Please count how many lines below contain the word "salt" and give nothing but that figure.
——
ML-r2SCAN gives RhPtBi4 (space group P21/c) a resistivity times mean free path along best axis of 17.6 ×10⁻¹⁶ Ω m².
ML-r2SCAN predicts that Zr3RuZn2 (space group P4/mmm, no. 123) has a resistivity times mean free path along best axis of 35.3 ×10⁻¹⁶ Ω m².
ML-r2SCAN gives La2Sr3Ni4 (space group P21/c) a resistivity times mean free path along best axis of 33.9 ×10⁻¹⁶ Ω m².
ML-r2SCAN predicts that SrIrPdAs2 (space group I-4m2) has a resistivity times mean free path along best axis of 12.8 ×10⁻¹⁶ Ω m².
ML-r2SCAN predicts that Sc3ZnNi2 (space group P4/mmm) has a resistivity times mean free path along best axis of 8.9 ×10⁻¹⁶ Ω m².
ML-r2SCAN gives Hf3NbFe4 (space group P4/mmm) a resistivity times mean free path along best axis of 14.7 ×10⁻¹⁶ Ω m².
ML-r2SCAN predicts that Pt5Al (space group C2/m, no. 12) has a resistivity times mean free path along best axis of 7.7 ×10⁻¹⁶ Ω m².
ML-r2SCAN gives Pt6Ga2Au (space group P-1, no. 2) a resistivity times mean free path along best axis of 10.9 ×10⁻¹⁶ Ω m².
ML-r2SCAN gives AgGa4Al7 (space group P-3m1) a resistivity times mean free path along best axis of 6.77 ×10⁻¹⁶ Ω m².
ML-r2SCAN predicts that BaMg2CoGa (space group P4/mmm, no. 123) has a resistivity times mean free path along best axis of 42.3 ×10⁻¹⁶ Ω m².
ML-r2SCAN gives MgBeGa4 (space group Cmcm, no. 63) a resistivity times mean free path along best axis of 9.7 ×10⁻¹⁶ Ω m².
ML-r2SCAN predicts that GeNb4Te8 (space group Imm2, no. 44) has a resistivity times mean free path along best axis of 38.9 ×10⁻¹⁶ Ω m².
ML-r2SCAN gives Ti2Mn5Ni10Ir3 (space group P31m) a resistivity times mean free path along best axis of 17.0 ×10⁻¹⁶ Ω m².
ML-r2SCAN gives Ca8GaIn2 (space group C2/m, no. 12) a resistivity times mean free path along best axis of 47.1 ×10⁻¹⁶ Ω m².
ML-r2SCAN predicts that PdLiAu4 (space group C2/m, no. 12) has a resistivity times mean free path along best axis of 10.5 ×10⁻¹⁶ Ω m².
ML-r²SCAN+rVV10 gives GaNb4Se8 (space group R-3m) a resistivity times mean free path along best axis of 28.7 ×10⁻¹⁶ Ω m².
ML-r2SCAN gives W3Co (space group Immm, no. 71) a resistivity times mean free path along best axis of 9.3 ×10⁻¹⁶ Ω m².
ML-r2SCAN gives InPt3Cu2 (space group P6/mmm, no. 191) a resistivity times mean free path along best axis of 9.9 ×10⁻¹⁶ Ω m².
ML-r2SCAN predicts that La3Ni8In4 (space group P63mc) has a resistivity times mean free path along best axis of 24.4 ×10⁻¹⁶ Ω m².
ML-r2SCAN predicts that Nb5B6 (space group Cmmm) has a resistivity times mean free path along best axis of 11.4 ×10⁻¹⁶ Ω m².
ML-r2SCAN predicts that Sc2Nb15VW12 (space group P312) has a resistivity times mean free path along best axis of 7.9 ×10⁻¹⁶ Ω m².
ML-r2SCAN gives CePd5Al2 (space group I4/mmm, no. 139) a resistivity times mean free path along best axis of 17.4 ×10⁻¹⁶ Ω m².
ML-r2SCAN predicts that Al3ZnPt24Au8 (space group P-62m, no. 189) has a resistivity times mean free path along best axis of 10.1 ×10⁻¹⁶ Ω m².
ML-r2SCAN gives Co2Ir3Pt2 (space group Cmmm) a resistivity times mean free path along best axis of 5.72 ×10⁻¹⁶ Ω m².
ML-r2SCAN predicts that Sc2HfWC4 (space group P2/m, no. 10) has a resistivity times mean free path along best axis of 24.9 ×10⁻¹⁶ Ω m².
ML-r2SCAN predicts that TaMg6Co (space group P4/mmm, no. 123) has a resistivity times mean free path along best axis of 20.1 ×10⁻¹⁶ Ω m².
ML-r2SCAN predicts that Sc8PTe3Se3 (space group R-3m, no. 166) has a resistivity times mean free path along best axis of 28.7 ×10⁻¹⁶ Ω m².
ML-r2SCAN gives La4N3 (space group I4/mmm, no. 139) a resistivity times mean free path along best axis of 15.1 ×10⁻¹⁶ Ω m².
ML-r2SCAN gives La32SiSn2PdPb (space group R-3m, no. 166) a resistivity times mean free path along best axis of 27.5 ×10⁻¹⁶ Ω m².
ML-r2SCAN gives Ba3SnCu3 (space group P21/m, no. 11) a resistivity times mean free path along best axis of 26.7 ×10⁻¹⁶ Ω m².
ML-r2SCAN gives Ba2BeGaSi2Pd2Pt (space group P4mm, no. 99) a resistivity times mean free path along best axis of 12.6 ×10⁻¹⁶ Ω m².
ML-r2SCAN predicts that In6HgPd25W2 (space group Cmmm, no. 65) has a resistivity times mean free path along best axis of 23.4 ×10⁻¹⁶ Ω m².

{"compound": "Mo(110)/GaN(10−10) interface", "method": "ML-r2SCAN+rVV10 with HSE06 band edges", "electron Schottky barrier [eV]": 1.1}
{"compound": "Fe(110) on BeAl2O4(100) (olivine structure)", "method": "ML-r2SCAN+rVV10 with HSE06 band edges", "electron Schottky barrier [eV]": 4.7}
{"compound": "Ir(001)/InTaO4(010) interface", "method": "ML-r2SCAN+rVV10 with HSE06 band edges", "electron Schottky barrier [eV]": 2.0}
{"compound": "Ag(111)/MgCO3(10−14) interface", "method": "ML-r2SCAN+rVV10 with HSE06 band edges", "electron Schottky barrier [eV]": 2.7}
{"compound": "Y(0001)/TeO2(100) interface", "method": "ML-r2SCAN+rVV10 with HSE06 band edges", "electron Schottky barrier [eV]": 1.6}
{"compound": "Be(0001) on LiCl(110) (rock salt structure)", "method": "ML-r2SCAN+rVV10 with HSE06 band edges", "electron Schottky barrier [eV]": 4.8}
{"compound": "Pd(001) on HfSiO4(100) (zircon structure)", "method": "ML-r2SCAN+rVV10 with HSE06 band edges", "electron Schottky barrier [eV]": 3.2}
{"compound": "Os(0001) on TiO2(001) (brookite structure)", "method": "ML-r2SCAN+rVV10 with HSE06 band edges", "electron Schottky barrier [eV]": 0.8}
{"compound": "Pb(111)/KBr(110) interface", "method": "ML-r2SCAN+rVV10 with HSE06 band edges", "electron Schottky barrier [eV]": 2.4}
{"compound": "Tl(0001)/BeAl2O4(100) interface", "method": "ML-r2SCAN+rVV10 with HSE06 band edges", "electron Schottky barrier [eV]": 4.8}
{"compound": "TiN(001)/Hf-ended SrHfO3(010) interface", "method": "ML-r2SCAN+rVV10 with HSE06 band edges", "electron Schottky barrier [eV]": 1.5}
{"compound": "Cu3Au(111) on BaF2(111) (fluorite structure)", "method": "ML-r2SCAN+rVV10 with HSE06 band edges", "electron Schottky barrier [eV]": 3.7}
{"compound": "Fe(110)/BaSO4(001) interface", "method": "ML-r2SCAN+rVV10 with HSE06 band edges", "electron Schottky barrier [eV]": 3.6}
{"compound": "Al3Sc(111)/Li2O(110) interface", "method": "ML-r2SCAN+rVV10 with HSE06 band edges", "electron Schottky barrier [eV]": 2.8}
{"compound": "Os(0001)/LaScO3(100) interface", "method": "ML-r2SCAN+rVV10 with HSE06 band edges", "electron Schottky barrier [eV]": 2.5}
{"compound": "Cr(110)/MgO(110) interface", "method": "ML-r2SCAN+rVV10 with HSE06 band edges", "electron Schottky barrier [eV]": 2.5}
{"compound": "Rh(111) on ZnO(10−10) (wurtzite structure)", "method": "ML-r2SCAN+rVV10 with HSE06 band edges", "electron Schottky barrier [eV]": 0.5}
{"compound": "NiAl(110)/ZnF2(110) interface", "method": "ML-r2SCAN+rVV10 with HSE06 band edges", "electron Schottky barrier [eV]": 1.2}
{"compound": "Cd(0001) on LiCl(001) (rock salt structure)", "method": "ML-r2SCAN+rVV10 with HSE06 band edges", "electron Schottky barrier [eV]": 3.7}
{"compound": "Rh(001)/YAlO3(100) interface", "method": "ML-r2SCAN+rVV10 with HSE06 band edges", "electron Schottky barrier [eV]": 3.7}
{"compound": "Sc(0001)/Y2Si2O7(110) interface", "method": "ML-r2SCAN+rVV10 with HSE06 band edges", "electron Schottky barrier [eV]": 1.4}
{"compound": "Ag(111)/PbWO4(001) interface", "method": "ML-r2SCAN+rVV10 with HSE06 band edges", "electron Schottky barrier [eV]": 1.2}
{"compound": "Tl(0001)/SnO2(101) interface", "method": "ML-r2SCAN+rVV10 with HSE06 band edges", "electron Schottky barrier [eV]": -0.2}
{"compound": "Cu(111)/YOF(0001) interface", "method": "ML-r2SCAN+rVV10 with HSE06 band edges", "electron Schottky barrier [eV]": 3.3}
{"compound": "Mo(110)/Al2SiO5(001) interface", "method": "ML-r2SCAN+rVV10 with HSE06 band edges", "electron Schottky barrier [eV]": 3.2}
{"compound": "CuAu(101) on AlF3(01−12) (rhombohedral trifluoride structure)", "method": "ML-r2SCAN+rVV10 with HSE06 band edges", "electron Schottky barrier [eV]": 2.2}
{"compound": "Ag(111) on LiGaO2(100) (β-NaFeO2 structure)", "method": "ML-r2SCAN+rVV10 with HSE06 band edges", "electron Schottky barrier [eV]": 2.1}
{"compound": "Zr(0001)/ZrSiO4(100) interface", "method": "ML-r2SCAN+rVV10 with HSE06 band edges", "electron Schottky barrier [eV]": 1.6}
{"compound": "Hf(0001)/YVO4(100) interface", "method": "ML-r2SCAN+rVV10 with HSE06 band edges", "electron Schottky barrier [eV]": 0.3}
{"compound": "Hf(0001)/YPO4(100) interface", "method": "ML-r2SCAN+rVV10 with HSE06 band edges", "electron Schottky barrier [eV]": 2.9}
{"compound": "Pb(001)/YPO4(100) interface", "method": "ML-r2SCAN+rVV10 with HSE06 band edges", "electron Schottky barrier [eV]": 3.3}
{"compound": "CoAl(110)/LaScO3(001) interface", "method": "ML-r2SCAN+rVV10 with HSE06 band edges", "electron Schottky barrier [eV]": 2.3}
——
Solution for this exercise:
2